- **Problem**
Quote the records below word for word, please, from the very first line through the one that contains "formed) = 0.06", and nothing beyond it.

Stored data:
= Beginning of Section =

Simulation summary

ωB97M-V/SMD//B3LYP-D4 run on first transition state in the aqueous cleavage of the In-O bond of In(OH)2(H2O)-OZn(OH)(H2O)2 (a cluster model of an oxide of In, Ga, Zn or Sn, such as IGZO or ITO) by HF2⁻, 3 further explicit waters, etchant at 1 mol/L, a path on which the metal first binds the new group; at this point: In-F forms finished: bond order (Wiberg) of the In–O linkage to the departing fragment = 0.45, central In atomic charge (IAO) = 1.56 e, IAO atomic charge on the departing O atom = -1.01 e, In-F WBO (bond being formed) = 0.06
ωB97M-V/SMD//B3LYP-D4 run on the second intermediate in the aqueous cleavage of the In-O bond of [In(OH)3-OSi(OH)3]⁻ (a cluster model of a silicate of In) by H3PO4, 3 further explicit waters, etchant at 1 mol/L, a path on which the metal first binds the new group; at this point: with the bond whole and a new group other than water on the metal finished: bond order (Wiberg) of the In–O linkage to the departing fragment = 0.24, central In atomic charge (IAO) = 1.57 e, IAO atomic charge on the departing O atom = -0.89 e
ωB97M-V/SMD//B3LYP-D4 run on the first intermediate in the aqueous cleavage of the In-O bond of In(OH)2(H2O)-OIn(OH)2(H2O) (a cluster model of In2O3) by NH2OH (by its O), 3 further explicit waters, etchant at 1 mol/L, a path on which the metal first binds the new group; at this point: with the bond whole and a new group other than water on the metal finished: bond order (Wiberg) of the In–O linkage to the departing fragment = 0.33, central In atomic charge (IAO) = 1.53 e, IAO atomic charge on the departing O atom = -0.91 e
ωB97M-V/SMD//B3LYP-D4 run on the first transition state in the aqueous cleavage of the In-O bond of In(OH)2(H2O)-OZn(OH)(H2O)2 (a cluster model of an oxide of In, Ga, Zn or Sn, such as IGZO or ITO) by oxalic acid, 3 further explicit waters, etchant at 1 mol/L, a path on which the metal first binds the new group; at this point: In-O forms finished: bond order (Wiberg) of the In–O linkage to the departing fragment = 0.43, central In atomic charge (IAO) = 1.57 e, IAO atomic charge on the departing O atom = -1.01 e, In-O WBO (bond being formed) = 0.07
ωB97M-V/SMD//B3LYP-D4 run on first transition state in the aqueous cleavage of the In-O bond of In(OH)2(H2O)-OIn(OH)2(H2O) (a cluster model of In2O3) by two HF, 3 further explicit waters, etchant at 1 mol/L, its parts already together, a path on which the metal first binds the new group; at this point: In-F forms and H transfer finished: bond order (Wiberg) of the In–O linkage to the departing fragment = 0.39, central In atomic charge (IAO) = 1.63 e, IAO atomic charge on the departing O atom = -0.90 e, In-F WBO (bond being formed) = 0.11
ωB97M-V/SMD//B3LYP-D4 run on transition state in the aqueous cleavage of the In-O bond of In(OH)2(H2O)-OIn(OH)2(H2O) (a cluster model of In2O3) by water (helped by NH3), 3 further explicit waters, etchant at 1 mol/L, hydrolysis; at this point: In-O breaks finished: bond order (Wiberg) of the In–O linkage to the departing fragment = 0.07, central In atomic charge (IAO) = 1.59 e, IAO atomic charge on the departing O atom = -0.92 e
ωB97M-V/SMD//B3LYP-D4 run on the second transition state in the aqueous cleavage of the In-O bond of InF2(H2O)-OIn(OH)2(H2O) (a cluster model of In2O3) by HCl, 3 further explicit waters, etchant at 1 mol/L, its parts already together, a path on which the metal first binds the new group; at this point: In-O breaks finished: bond order (Wiberg) of the In–O linkage to the departing fragment = 0.07, central In atomic charge (IAO) = 1.51 e, IAO atomic charge on the departing O atom = -0.91 e
ωB97M-V/SMD//B3LYP-D4 run on first intermediate in the aqueous cleavage of the In-O bond of In(OH)2(H2O)-OZn(OH)(H2O)2 (a cluster model of an oxide of In, Ga, Zn or Sn, such as IGZO or ITO) by H3PO4, 3 further explicit waters, etchant at 1 mol/L, a path on which the metal first binds the new group; at this point: with the bond whole and a new group other than water on the metal finished: bond order (Wiberg) of the In–O linkage to the departing fragment = 0.46, central In atomic charge (IAO) = 1.60 e, IAO atomic charge on the departing O atom = -1.01 e
ωB97M-V/SMD//B3LYP-D4 run on the fourth transition state in the aqueous cleavage of the In-O bond of [In(OH)3-OSi(OH)3]⁻ (a cluster model of a silicate of In) by HF2⁻, 3 further explicit waters, etchant at 1 mol/L, a path on which the metal first binds the new group; at this point: In-O breaks (remark: continuum solvation is poor at so high a charge) finished: bond order (Wiberg) of the In–O linkage to the departing fragment = 0.07, central In atomic charge (IAO) = 1.56 e, IAO atomic charge on the departing O atom = -0.90 e
ωB97M-V/SMD//B3LYP-D4 run on second transition state in the aqueous cleavage of the In-O bond of In(OH)2(H2O)-OSn(OH)3 (a cluster model of an oxide of In, Ga, Zn or Sn, such as IGZO or ITO) by HF, 3 further explicit waters, etchant at 1 mol/L, a path on which the metal first binds the new group; at this point: In-O breaks finished: bond order (Wiberg) of the In–O linkage to the departing fragment = 0.08, central In atomic charge (IAO) = 1.64 e, IAO atomic charge on the departing O atom = -0.89 e
ωB97M-V/SMD//B3LYP-D4 run on fourth transition state in the aqueous cleavage of the In-O bond of In(OH)2(H2O)-OIn(OH)2(H2O) (a cluster model of In2O3) by H3PO4, 3 further explicit waters, etchant at 1 mol/L, a path on which the metal first binds the new group; at this point: In-O breaks finished: bond order (Wiberg) of the In–O linkage to the departing fragment = 0.08, central In atomic charge (IAO) = 1.59 e, IAO atomic charge on the departing O atom = -0.90 e
ωB97M-V/SMD//B3LYP-D4 run on first transition state in the aqueous cleavage of the In-O bond of In(OH)2(H2O)-OSn(OH)3 (a cluster model of an oxide of In, Ga, Zn or Sn, such as IGZO or ITO) by HF, 3 further explicit waters, etchant at 1 mol/L, a path on which the metal first binds the new group; at this point: In-F forms finished: bond order (Wiberg) of the In–O linkage to the departing fragment = 0.37, central In atomic charge (IAO) = 1.63 e, IAO atomic charge on the departing O atom = -0.87 e, In-F WBO (bond being formed) = 0.10
ωB97M-V/SMD//B3LYP-D4 run on third transition state in the aqueous cleavage of the In-O bond of In(OH)2(H2O)-OIn(OH)2(H2O) (a cluster model of In2O3) by HO2⁻ (keeping its O-O bond), 3 further explicit waters, etchant at 1 mol/L, a path on which the metal first binds the new group; at this point: In-O breaks finished: bond order (Wiberg) of the In–O linkage to the departing fragment = 0.07, central In atomic charge (IAO) = 1.58 e, IAO atomic charge on the departing O atom = -0.92 e
ωB97M-V/SMD//B3LYP-D4 run on first intermediate in the aqueous cleavage of the In-O bond of In(OH)2(H2O)-OSn(OH)3 (a cluster model of an oxide of In, Ga, Zn or Sn, such as IGZO or ITO) by H2O2 (keeping its O-O bond), 3 further explicit waters, etchant at 1 mol/L, a path on which the metal first binds the new group; at this point: with the bond whole and a new group other than water on the metal finished: bond order (Wiberg) of the In–O linkage to the departing fragment = 0.35, central In atomic charge (IAO) = 1.58 e, IAO atomic charge on the departing O atom = -0.87 e
ωB97M-V/SMD//B3LYP-D4 run on second transition state in the aqueous cleavage of the In-O bond of In(OH)2(H2O)-OZn(OH)(H2O)2 (a cluster model of an oxide of In, Ga, Zn or Sn, such as IGZO or ITO) by H2O2 (keeping its O-O bond), 3 further explicit waters, etchant at 1 mol/L, a path on which the metal first binds the new group; at this point: H transfer finished: bond order (Wiberg) of the In–O linkage to the departing fragment = 0.38, central In atomic charge (IAO) = 1.54 e, IAO atomic charge on the departing O atom = -1.02 e
ωB97M-V/SMD//B3LYP-D4 run on the second intermediate in the aqueous cleavage of the In-O bond of In(OH)2(H2O)-OIn(OH)2(H2O) (a cluster model of In2O3) by H2PO4⁻, 3 further explicit waters, etchant at 1 mol/L, a path on which the metal first binds the new group; at this point: with the bond whole and a new group other than water on the metal finished: bond order (Wiberg) of the In–O linkage to the departing fragment = 0.35, central In atomic charge (IAO) = 1.55 e, IAO atomic charge on the departing O atom = -0.90 e
ωB97M-V/SMD//B3LYP-D4 run on the second intermediate in the aqueous cleavage of the In-O bond of [In(OH)3-OSi(OH)3]⁻ (a cluster model of a silicate of In) by HCl, 3 further explicit waters, etchant at 1 mol/L, its parts already together, a path on which the metal first binds the new group; at this point: with the bond whole and a new group other than water on the metal finished: bond order (Wiberg) of the In–O linkage to the departing fragment = 0.20, central In atomic charge (IAO) = 1.45 e, IAO atomic charge on the departing O atom = -0.89 e, Wiberg bond index (WBI) for the new In-Cl bond = 0.62
ωB97M-V/SMD//B3LYP-D4 run on the second transition state in the aqueous cleavage of the In-O bond of In(OH)2(H2O)-OSn(OH)3 (a cluster model of an oxide of In, Ga, Zn or Sn, such as IGZO or ITO) by HF with H3O⁺, 3 further explicit waters, etchant at 1 mol/L, its parts already together, a path on which the metal first binds the new group; at this point: In-O breaks finished: bond order (Wiberg) of the In–O linkage to the departing fragment = 0.06, central In atomic charge (IAO) = 1.72 e, IAO atomic charge on the departing O atom = -0.87 e
ωB97M-V/SMD//B3LYP-D4 run on first transition state in the aqueous cleavage of the In-O bond of In(OH)2(H2O)-OSn(OH)3 (a cluster model of an oxide of In, Ga, Zn or Sn, such as IGZO or ITO) by HF2⁻, 3 further explicit waters, etchant at 1 mol/L, a path on which the metal first binds the new group; at this point: In-F forms finished: bond order (Wiberg) of the In–O linkage to the departing fragment = 0.35, central In atomic charge (IAO) = 1.61 e, IAO atomic charge on the departing O atom = -0.88 e, In-F WBO (bond being formed) = 0.11
ωB97M-V/SMD//B3LYP-D4 run on reaction intermediate for In–O bond cleavage by F⁻ in InF2(H2O)-OIn(OH)2(H2O) (In2O3 cluster model) in aqueous solution, 3 further explicit waters, etchant at 1 mol/L, a path on which the metal first binds the new group; at this point: with the bond whole and a new group other than water on the metal finished: bond order (Wiberg) of the In–O linkage to the departing fragment = 0.36, central In atomic charge (IAO) = 1.62 e, IAO atomic charge on the departing O atom = -0.91 e
ωB97M-V/SMD//B3LYP-D4 run on second intermediate in the aqueous cleavage of the In-O bond of In(OH)2(H2O)-OGa(OH)2(H2O) (a cluster model of an oxide of In, Ga, Zn or Sn, such as IGZO or ITO) by oxalic acid, 3 further explicit waters, etchant at 1 mol/L, a path on which the metal first binds the new group; at this point: with the bond whole and a new group other than water on the metal finished: bond order (Wiberg) of the In–O linkage to the departing fragment = 0.32, central In atomic charge (IAO) = 1.58 e, IAO atomic charge on the departing O atom = -0.85 e
ωB97M-V/SMD//B3LYP-D4 run on aqueous InF2(H2O)-OIn(OH)2(H2O), before any attack on the bond shown by the dash, its lowest tautomer has a proton moved finished: bond order (Wiberg) of the In–O linkage to the departing fragment = 0.42, central In atomic charge (IAO) = 1.76 e, IAO atomic charge on the departing O atom = -0.90 e, HOMO level = -10.895 eV, lowest unoccupied MO energy (orbital may be spatially diffuse) = -0.275 eV
ωB97M-V/SMD//B3LYP-D4 run on transition state in the aqueous cleavage of the In-O bond of In(OH)2(H2O)-OSi(OH)3 (a cluster model of a silicate of In) by water, 3 further explicit waters, in pure water, hydrolysis; at this point: In-O breaks finished: bond order (Wiberg) of the In–O linkage to the departing fragment = 0.08, central In atomic charge (IAO) = 1.59 e, IAO atomic charge on the departing O atom = -0.91 e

= End of Section =

- **Solved exercise**
Simulation summary

ωB97M-V/SMD//B3LYP-D4 run on first transition state in the aqueous cleavage of the In-O bond of In(OH)2(H2O)-OZn(OH)(H2O)2 (a cluster model of an oxide of In, Ga, Zn or Sn, such as IGZO or ITO) by HF2⁻, 3 further explicit waters, etchant at 1 mol/L, a path on which the metal first binds the new group; at this point: In-F forms finished: bond order (Wiberg) of the In–O linkage to the departing fragment = 0.45, central In atomic charge (IAO) = 1.56 e, IAO atomic charge on the departing O atom = -1.01 e, In-F WBO (bond being formed) = 0.06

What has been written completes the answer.